* Activity *
Copy out each line from the material where the word "nearest" is found.
+ + + +
- a-InGaZnO4, O atom (bonded to 1 In, 1 Ga and 1 Zn; 3.37 Å from the defect) at interstitial H (charge -1; as H on metal; nearest metals Zn at 1.6 Å, Ga at 1.9 Å, Zn at 2.7 Å, Zn at 3.0 Å and Zn at 3.6 Å): HSE06 on r2SCAN geometries (remark: such values missed their lab check; a learned potential made the glass; usually not the lowest form at this charge) quadrupole coupling C_Q of ¹⁷O 4.34 MHz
First-principles data

La4PdCu3 (space group Pmm2) / r²SCAN / magnetization M 0.03 μB/atom
RbNa₂MnH₆ (space group P2₁/c, #14) / r²SCAN / magnetization M 0.00 μB/atom
Sr₄NiTaO₈ (space group Cmmm, #65) / r²SCAN+U / magnetization M 0.07 μB/atom
NiInHfS₃ (space group P-1, #2) / r²SCAN / magnetization M 0.17 μB/atom
La₂ScAl (space group P4mm, #99) / r²SCAN / magnetization M 0.00 μB/atom
Nb₆VSn (space group Pm-3, #200) / r²SCAN / magnetization M 0.09 μB/atom
Cr₂UVO₈ (space group Cmmm, #65) / r²SCAN+U / magnetization M 0.58 μB/atom
V₅W₄Mn (space group P4/mmm, #123) / r²SCAN / magnetization M 0.03 μB/atom
Cu3Ti2Ta2O12 (space group C2/m) / r²SCAN+U / magnetization M 0.00 μB/atom
WMnRuGa (space group F-43m, #216) / r²SCAN / magnetization M 0.00 μB/atom
ZrNiIrIn (space group F-43m, #216) / r²SCAN / magnetization M 0.00 μB/atom
Sr₂MnPaO₆ (space group I4/mmm, #139) / r²SCAN+U / magnetization M 0.00 μB/atom
Nb₂V₂GeSi (space group P4mm, #99) / r²SCAN / magnetization M 0.00 μB/atom
YbAgS2 (space group I41/amd) / r²SCAN / magnetization M 0.17 μB/atom
Rb₆Au₂O (space group P2₁/c, #14) / r²SCAN / magnetization M 0.04 μB/atom
RbFeCrTe3 (space group P21/m) / r²SCAN+rVV10 / magnetization M 0.14 μB/atom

Calculated properties

Task: estimate the PBE+D3(BJ) result for Mo2S3Se [P3m1] (+1.2% uniaxial strain along [11-20]).
Answer: lattice constant a 3.182 Å, lattice constant c 12.21 Å, density 5.651 g/cm³, mean distance to the nearest neighbour 2.418 Å, shortest distance from S to its first shell of neighbours 2.394 Å and longest distance from S to its first shell of neighbours 2.413 Å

First-principles data

Formula, Space group, Method, Shortest P–neighbor distance in the first coordination shell [Å], Largest P–ligand distance in the first coordination shell [Å]
Sc6AsP2Sb3, C2/m, DFT (r2SCAN), 2.694, 2.700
DFT results

ScTi2Co3 [No. 123] / HSE / theoretical energy gap 0.0 eV
Ti2NiGa [No. 123] / r2SCAN+rVV10 / atomic volume 14 Å³ per atom
TaAu6Al [No. 123] / TM / atomic volume 17 Å³ per atom
C40 molybdenum disilicide, biaxial ε∥ = -2.4%, (10-10) plane / PET-OMat-S+D3(BJ) (machine-learned potential) / ΔE vs. the undeformed cell 24.91 meV atom⁻¹ / mean in-plane stress (negative in compression) -13.31 GPa
ordered Mg0.2Zn0.8Te [No. 119] / HSE / theoretical energy gap 2.3 eV
Ge2N2O [No. 36], under uniaxial strain of +2% in the [010] direction / r²SCAN / theoretical energy gap 3.4 eV
ordered AlP0.5As0.5 [No. 156], ε_biax = +2.4% in the (0001) plane, all other strains zero / GGA-PBEsol / ΔE vs. the undeformed cell 14.28 meV atom⁻¹ / mean in-plane stress (negative in compression) 4.223 GPa
PbSi3CGe3 [No. 25], biaxial ε∥ = +2.4%, (100) plane / HSE / frequency of the lowest Γ-point optical mode (negative values denote imaginary frequencies) 81.05 cm⁻¹
Ga3NAs2 [No. 119] / DFT-LDA / atomic volume 18 Å³ per atom
MgHfPtZn [F-43m], +1.5% biaxial strain in the (001) plane / DFT-LDA / theoretical energy gap 0.0 eV
ordered Sc0.5In0.5N [No. 115], under uniaxial strain of -0.75% in the [001] direction / r²SCAN / mean transverse strain ε_trans 0.303 %
AlBN2 [R3m], at 6 GPa / r²SCAN / change in cell volume -2.196 %
BaCaCu2Ag2 [P-3m1] / PET-OMAD-S (machine-learned potential) / Hill-averaged shear modulus GH 18.33 GPa / Hill-averaged Young's modulus 48.48 GPa / second-order elastic constant C11 83.71 GPa / second-order elastic constant C12 38.80 GPa / second-order elastic constant C13 33.72 GPa / second-order elastic constant C33 48.73 GPa
LaY2ZrO [No. 123] / SCAN+rVV10 / formation enthalpy -1.3 eV/atom
Ga7P6Sb [No. 160] / r2SCAN+D4 / formation enthalpy -0.4 eV/atom
NaGeO6I [No. 149], ε_biax = -3% in the (0001) plane, all other strains zero / GGA-PBEsol / frequency of the lowest Γ-point optical mode (negative values denote imaginary frequencies) 158.8 cm⁻¹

Computed values

Within r2SCAN on HSE06 geometries, the point defect Nbᵢ in diamond cubic Si (charge +2, spin 3/2, about Td symmetry, nucleus: Si with 4 Si at 2.35 to 2.44 Å and 1 Nb at 2.79 Å, 2.79 Å from the atom with the most spin, mean of 6 alike) (remark: sensitive to the k-mesh; the isotropic part lacks core polarization) is found to have a ²⁹Si a_iso of -4.71 MHz and a silicon-29 dipolar hyperfine coupling constant (A∥ − A_iso)/2 of -4.61 MHz.
Within PBEsol on HSE06 geometries, the point defect Zn_Si in beta-Si₃N₄ (charge -1, spin 1/2, about Cs symmetry, nucleus: Si with 4 N at 1.65 to 1.77 Å, 3.5 Å from the atom with the most spin, mean of 2 alike) (remark: the isotropic part lacks core polarization) is found to have a ²⁹Si a_iso of 3.52 MHz and a silicon-29 dipolar hyperfine coupling constant (A∥ − A_iso)/2 of -0.33 MHz.
The P_Ge–V_Si center in zinc-blende SiGe (an ordered alloy, charge 0, spin 1/2, about Cs symmetry, nucleus: Si with 4 Ge at 2.40 Å, 6.08 Å from the atom with the most spin) was studied in DD-PBE0 on HSE06 geometries (remark: the isotropic part lacks core polarization), where its ²⁹Si a_iso equals -12.1 MHz and its silicon-29 dipolar hyperfine coupling constant (A∥ − A_iso)/2 equals -2.03 MHz.
Al on Si's site in α-quartz SiO2 (P3221) (charge 0, spin 1/2, about C1 symmetry, nucleus: Si with 4 O at 1.60 to 1.62 Å, 3.99 Å from the atom with the most spin) was studied in PBEsol on HSE06 geometries (remark: HSE06, which gave the structure, may spread the hole too far; the isotropic part lacks core polarization), where its ²⁹Si a_iso equals 9.02 MHz and its silicon-29 dipolar hyperfine coupling constant (A∥ − A_iso)/2 equals -0.59 MHz.
Within PBEsol on HSE06 geometries, the point defect W_Si in 4H-SiC (4H polytype, charge +1, spin 1/2, on the quasi-cubic site of Si, about Cs symmetry, nucleus: Si with 4 C at 1.88 to 1.91 Å, 3.17 Å from the atom with the most spin, mean of 2 alike) (remark: the isotropic part lacks core polarization) is found to have a ²⁹Si a_iso of -20.0 MHz and a silicon-29 dipolar hyperfine coupling constant (A∥ − A_iso)/2 of -1.11 MHz.
The point defect V_N in Si₂N₂O (No. 36) (charge +2, spin 1/2, about C1 symmetry, nucleus: Si with 1 O at 1.67 Å and 3 N at 1.71 to 1.72 Å, 5.17 Å from the atom with the most spin) was studied in PBEsol on HSE06 geometries (remark: this charge is never the stable one; the isotropic part lacks core polarization), where its ²⁹Si a_iso equals -10.3 MHz and its silicon-29 dipolar hyperfine coupling constant (A∥ − A_iso)/2 equals -1.18 MHz.
The point defect Si_Hf in HfO₂ (No. 29) (charge -1, spin 1/2, about C1 symmetry, nucleus: Si with 3 O at 1.68 to 1.71 Å, part of the defect and with the most spin) was studied in DD-PBE0 on HSE06 geometries (remark: the electron may be partly the host's own; the isotropic part lacks core polarization), where its ²⁹Si a_iso equals -1769 MHz and its silicon-29 dipolar hyperfine coupling constant (A∥ − A_iso)/2 equals -57.6 MHz.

We ran r2SCAN meta-GGA on Cs<sub>5</sub>Ge<sub>2</sub>TeS<sub>6</sub> in #2 and found that its B<sub>0</sub> is 14 GPa.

Computed values

formula & case & functional & remark & segregation energy from substitutional solution in bulk iridium (negative when the solute is bound) [eV] \\
\hline
Th at the Σ5 (001) twist GB in fcc Ir & substitutional at the most compressed Ir site, one solute per 0.74 nm² & DFT-r2SCAN & this method missed its lab check & 0.02 \\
+ + + +
* Expected answer *
- a-InGaZnO4, O atom (bonded to 1 In, 1 Ga and 1 Zn; 3.37 Å from the defect) at interstitial H (charge -1; as H on metal; nearest metals Zn at 1.6 Å, Ga at 1.9 Å, Zn at 2.7 Å, Zn at 3.0 Å and Zn at 3.6 Å): HSE06 on r2SCAN geometries (remark: such values missed their lab check; a learned potential made the glass; usually not the lowest form at this charge) quadrupole coupling C_Q of ¹⁷O 4.34 MHz
Answer: lattice constant a 3.182 Å, lattice constant c 12.21 Å, density 5.651 g/cm³, mean distance to the nearest neighbour 2.418 Å, shortest distance from S to its first shell of neighbours 2.394 Å and longest distance from S to its first shell of neighbours 2.413 Å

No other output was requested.